Work required:
Give again, word for word, each line below starting at the one that contains "N 6.324 3.702 31.299" and ending at the one that contains "Ga 3.178 1.86 26.753".

○ ○ ○ ○ ○

Relaxed structures from a DFT study of a free-standing (0001) film of 10 cation layers cut from wurtzite (P63mc) GaN; 2×2 cell, with 3 × (OH⁻ added on the positive face and H⁺ added on the negative face) per 35 Å² cell

They can include metastable forms, forms that only their symmetry keeps from distorting, and reference structures, such as a clean host or a free molecule. Many lattices were held, and may come from another functional. Learned potentials proposed many of the starting structures, and made any amorphous part.

A film (40 Ga, 6 H, 40 N and 3 O atoms), relaxed in r2SCAN+rVV10:
89
Lattice="6.3693 0 0 3.1847 5.516 0 0 0 41.3" pbc="T T F"
H 3.177 1.849 7.014
H 4.754 4.581 7.014
H 7.969 4.581 7.014
N 3.177 1.829 8.034
N 6.362 1.832 7.971
N 4.772 4.592 8.034
N 7.952 4.592 8.034
Ga 1.518 0.951 8.617
Ga 4.836 0.951 8.617
Ga 6.362 3.594 8.617
Ga 3.177 3.671 8.661
N 1.59 0.909 10.575
N 4.763 0.909 10.575
N 3.177 3.671 10.58
N 6.361 3.678 10.575
Ga 3.176 1.822 11.231
Ga 6.361 1.833 11.214
Ga 4.777 4.596 11.231
Ga 7.945 4.595 11.231
N 3.176 1.833 13.174
N 6.361 1.832 13.166
N 4.768 4.59 13.174
N 7.954 4.59 13.174
Ga 1.582 0.914 13.818
Ga 4.77 0.914 13.818
Ga 3.176 3.671 13.821
Ga 6.361 3.669 13.818
N 1.583 0.913 15.764
N 4.768 0.913 15.764
N 3.176 3.671 15.765
N 6.36 3.67 15.764
Ga 3.176 1.832 16.411
Ga 6.36 1.832 16.411
Ga 4.768 4.59 16.411
Ga 7.952 4.59 16.41
N 3.175 1.831 18.357
N 6.36 1.832 18.356
N 4.767 4.59 18.357
N 7.952 4.59 18.356
Ga 1.583 0.913 19.004
Ga 4.768 0.913 19.004
Ga 3.175 3.67 19.003
Ga 6.36 3.67 19.004
N 1.58 0.911 20.95
N 3.172 3.668 20.949
N 4.766 0.911 20.95
N 6.358 3.668 20.95
Ga 3.173 1.83 21.596
Ga 6.358 1.83 21.6
Ga 4.765 4.588 21.594
Ga 7.95 4.589 21.597
N 3.172 1.828 23.542
N 6.357 1.83 23.548
N 4.762 4.586 23.538
N 7.948 4.588 23.543
Ga 1.582 0.905 24.188
Ga 4.763 0.91 24.194
Ga 3.171 3.666 24.185
Ga 6.353 3.672 24.189
N 1.582 0.898 26.133
N 4.762 0.91 26.143
N 3.165 3.662 26.128
N 6.347 3.677 26.134
Ga 3.163 1.831 26.785
Ga 6.368 1.835 26.762
Ga 4.745 4.578 26.797
Ga 7.949 4.58 26.78
N 3.161 1.827 28.735
N 6.388 1.846 28.692
N 7.948 4.58 28.726
N 4.72 4.565 28.754
Ga 4.796 0.926 29.294
Ga 1.573 0.893 29.385
Ga 6.342 3.675 29.366
Ga 3.131 3.643 29.451
N 4.866 0.964 31.187
N 1.58 0.865 31.334
N 6.324 3.702 31.299
N 3.067 3.605 31.491
Ga 6.405 1.873 31.938
Ga 3.228 1.665 31.956
Ga 4.707 4.546 32.009
Ga 7.832 4.71 31.955
O 3.778 0.349 33.36
O 6.436 2.193 33.74
H 6.199 5.442 33.838
O 4.712 4.592 33.853
H 5.056 3.743 34.18
H 6.5 1.401 34.286

A film (40 Ga, 6 H, 40 N and 3 O atoms), relaxed in r2SCAN+rVV10:
89
Lattice="6.3693 0 0 3.1847 5.516 0 0 0 41.3" pbc="T T F"
H 3.187 1.862 6.981
H 4.765 4.596 6.981
H 7.978 4.596 6.981
N 6.372 1.846 7.939
N 3.187 1.843 8.001
N 4.782 4.605 8.001
N 7.962 4.605 8.001
Ga 1.528 0.965 8.584
Ga 4.846 0.965 8.585
Ga 6.372 3.607 8.585
Ga 3.188 3.684 8.627
N 1.601 0.923 10.543
N 4.773 0.923 10.543
N 3.187 3.685 10.546
N 6.372 3.692 10.543
Ga 3.187 1.836 11.198
Ga 6.372 1.846 11.182
Ga 4.788 4.609 11.198
Ga 7.956 4.609 11.198
N 3.187 1.846 13.142
N 6.372 1.846 13.134
N 4.779 4.603 13.142
N 7.965 4.603 13.141
Ga 1.593 0.927 13.786
Ga 4.781 0.927 13.786
Ga 3.187 3.684 13.789
Ga 6.372 3.682 13.786
N 1.594 0.927 15.732
N 4.779 0.927 15.732
N 3.187 3.685 15.734
N 6.371 3.684 15.732
Ga 3.187 1.845 16.38
Ga 6.372 1.846 16.38
Ga 4.779 4.604 16.38
Ga 7.964 4.604 16.38
N 3.186 1.847 18.327
N 6.371 1.847 18.327
N 4.779 4.605 18.327
N 7.963 4.605 18.326
Ga 1.594 0.928 18.974
Ga 4.779 0.928 18.974
Ga 3.186 3.685 18.973
Ga 6.371 3.685 18.974
N 1.593 0.93 20.92
N 4.778 0.929 20.92
N 3.184 3.687 20.919
N 6.371 3.687 20.92
Ga 3.186 1.848 21.566
Ga 6.37 1.849 21.569
Ga 4.777 4.606 21.563
Ga 7.962 4.607 21.567
N 3.187 1.85 23.512
N 6.371 1.852 23.516
N 4.776 4.608 23.506
N 7.962 4.611 23.513
Ga 1.596 0.927 24.156
Ga 4.778 0.933 24.165
Ga 3.187 3.69 24.155
Ga 6.367 3.695 24.157
N 1.599 0.925 26.1
N 4.781 0.939 26.116
N 3.187 3.692 26.098
N 6.364 3.705 26.102
Ga 6.389 1.865 26.733
Ga 7.966 4.605 26.747
Ga 3.178 1.86 26.753
Ga 4.767 4.609 26.772
N 3.173 1.862 28.701
N 6.414 1.883 28.665
N 4.75 4.603 28.732
N 7.969 4.607 28.69
Ga 4.812 0.958 29.234
Ga 1.593 0.929 29.374
Ga 3.159 3.68 29.417
Ga 6.368 3.709 29.353
N 4.875 0.996 31.114
N 1.6 0.911 31.345
N 6.355 3.742 31.297
N 3.103 3.648 31.441
Ga 3.262 1.715 31.911
Ga 6.399 1.903 31.922
Ga 7.877 4.753 31.901
Ga 4.733 4.587 32.026
O 3.812 0.375 33.361
O 6.104 1.83 33.731
H 4.585 0.821 33.798
O 4.602 4.274 33.818
H 5.706 2.677 34.012
H 5.118 4.916 34.319

A film (40 Ga, 6 H, 40 N and 3 O atoms), relaxed in r2SCAN+rVV10:
89
Lattice="6.3693 0 0 3.1847 5.516 0 0 0 41.3" pbc="T T F"
H 3.185 1.855 6.993
H 4.763 4.588 6.993
H 7.976 4.588 6.993
N 3.185 1.836 8.013
N 6.37 1.839 7.95
N 4.78 4.598 8.013
N 7.959 4.598 8.013
Ga 1.526 0.958 8.597
Ga 4.844 0.958 8.597
Ga 6.369 3.6 8.597
Ga 3.185 3.677 8.639
N 1.598 0.916 10.555
N 4.771 0.916 10.555
N 3.185 3.677 10.558
N 6.369 3.684 10.555
Ga 3.185 1.829 11.21
Ga 6.369 1.838 11.194
Ga 4.785 4.601 11.21
Ga 7.953 4.601 11.21
N 6.369 1.838 13.146
N 3.184 1.839 13.153
N 4.776 4.596 13.153
N 7.962 4.596 13.154
Ga 1.59 0.92 13.798
Ga 4.778 0.92 13.798
Ga 3.184 3.677 13.801
Ga 6.369 3.675 13.798
N 1.591 0.919 15.745
N 4.777 0.919 15.745
N 3.184 3.677 15.747
N 6.369 3.677 15.745
Ga 3.184 1.838 16.393
Ga 6.368 1.838 16.393
Ga 4.777 4.596 16.393
Ga 7.961 4.596 16.392
N 3.184 1.838 18.339
N 6.369 1.838 18.339
N 4.777 4.596 18.339
N 7.961 4.596 18.338
Ga 1.592 0.919 18.986
Ga 4.776 0.918 18.986
Ga 3.184 3.677 18.986
Ga 6.369 3.677 18.986
N 1.592 0.919 20.931
N 4.776 0.918 20.932
N 3.184 3.676 20.931
N 6.37 3.678 20.931
Ga 3.184 1.838 21.578
Ga 6.368 1.839 21.576
Ga 4.776 4.596 21.576
Ga 7.962 4.596 21.581
N 3.183 1.837 23.523
N 6.368 1.84 23.52
N 4.776 4.595 23.52
N 7.963 4.595 23.529
Ga 1.588 0.918 24.164
Ga 4.778 0.921 24.171
Ga 3.189 3.674 24.172
Ga 6.366 3.676 24.17
N 1.581 0.917 26.106
N 4.779 0.924 26.117
N 3.195 3.669 26.121
N 6.364 3.679 26.116
Ga 7.964 4.594 26.738
Ga 3.169 1.821 26.759
Ga 6.374 1.843 26.778
Ga 4.78 4.608 26.777
N 3.151 1.8 28.705
N 6.371 1.857 28.725
N 4.78 4.618 28.736
N 7.98 4.59 28.671
Ga 4.769 0.913 29.307
Ga 3.197 3.643 29.261
Ga 6.386 3.708 29.357
Ga 1.56 0.925 29.486
O 3.189 3.555 31.142
N 4.789 0.858 31.215
N 6.497 3.762 31.29
N 1.505 0.955 31.469
Ga 8.136 4.581 31.835
Ga 6.2 1.959 31.906
Ga 3.333 1.716 32.177
Ga 5.034 4.614 32.307
O 4.74 2.832 33.087
N 2.865 0.309 33.622
O 8.806 4.762 33.559
H 2.915 3.992 33.896
H 6.848 5.46 34.144
H 2.207 0.673 34.307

○ ○ ○ ○ ○

Your response:
N 6.324 3.702 31.299
N 3.067 3.605 31.491
Ga 6.405 1.873 31.938
Ga 3.228 1.665 31.956
Ga 4.707 4.546 32.009
Ga 7.832 4.71 31.955
O 3.778 0.349 33.36
O 6.436 2.193 33.74
H 6.199 5.442 33.838
O 4.712 4.592 33.853
H 5.056 3.743 34.18
H 6.5 1.401 34.286

A film (40 Ga, 6 H, 40 N and 3 O atoms), relaxed in r2SCAN+rVV10:
89
Lattice="6.3693 0 0 3.1847 5.516 0 0 0 41.3" pbc="T T F"
H 3.187 1.862 6.981
H 4.765 4.596 6.981
H 7.978 4.596 6.981
N 6.372 1.846 7.939
N 3.187 1.843 8.001
N 4.782 4.605 8.001
N 7.962 4.605 8.001
Ga 1.528 0.965 8.584
Ga 4.846 0.965 8.585
Ga 6.372 3.607 8.585
Ga 3.188 3.684 8.627
N 1.601 0.923 10.543
N 4.773 0.923 10.543
N 3.187 3.685 10.546
N 6.372 3.692 10.543
Ga 3.187 1.836 11.198
Ga 6.372 1.846 11.182
Ga 4.788 4.609 11.198
Ga 7.956 4.609 11.198
N 3.187 1.846 13.142
N 6.372 1.846 13.134
N 4.779 4.603 13.142
N 7.965 4.603 13.141
Ga 1.593 0.927 13.786
Ga 4.781 0.927 13.786
Ga 3.187 3.684 13.789
Ga 6.372 3.682 13.786
N 1.594 0.927 15.732
N 4.779 0.927 15.732
N 3.187 3.685 15.734
N 6.371 3.684 15.732
Ga 3.187 1.845 16.38
Ga 6.372 1.846 16.38
Ga 4.779 4.604 16.38
Ga 7.964 4.604 16.38
N 3.186 1.847 18.327
N 6.371 1.847 18.327
N 4.779 4.605 18.327
N 7.963 4.605 18.326
Ga 1.594 0.928 18.974
Ga 4.779 0.928 18.974
Ga 3.186 3.685 18.973
Ga 6.371 3.685 18.974
N 1.593 0.93 20.92
N 4.778 0.929 20.92
N 3.184 3.687 20.919
N 6.371 3.687 20.92
Ga 3.186 1.848 21.566
Ga 6.37 1.849 21.569
Ga 4.777 4.606 21.563
Ga 7.962 4.607 21.567
N 3.187 1.85 23.512
N 6.371 1.852 23.516
N 4.776 4.608 23.506
N 7.962 4.611 23.513
Ga 1.596 0.927 24.156
Ga 4.778 0.933 24.165
Ga 3.187 3.69 24.155
Ga 6.367 3.695 24.157
N 1.599 0.925 26.1
N 4.781 0.939 26.116
N 3.187 3.692 26.098
N 6.364 3.705 26.102
Ga 6.389 1.865 26.733
Ga 7.966 4.605 26.747
Ga 3.178 1.86 26.753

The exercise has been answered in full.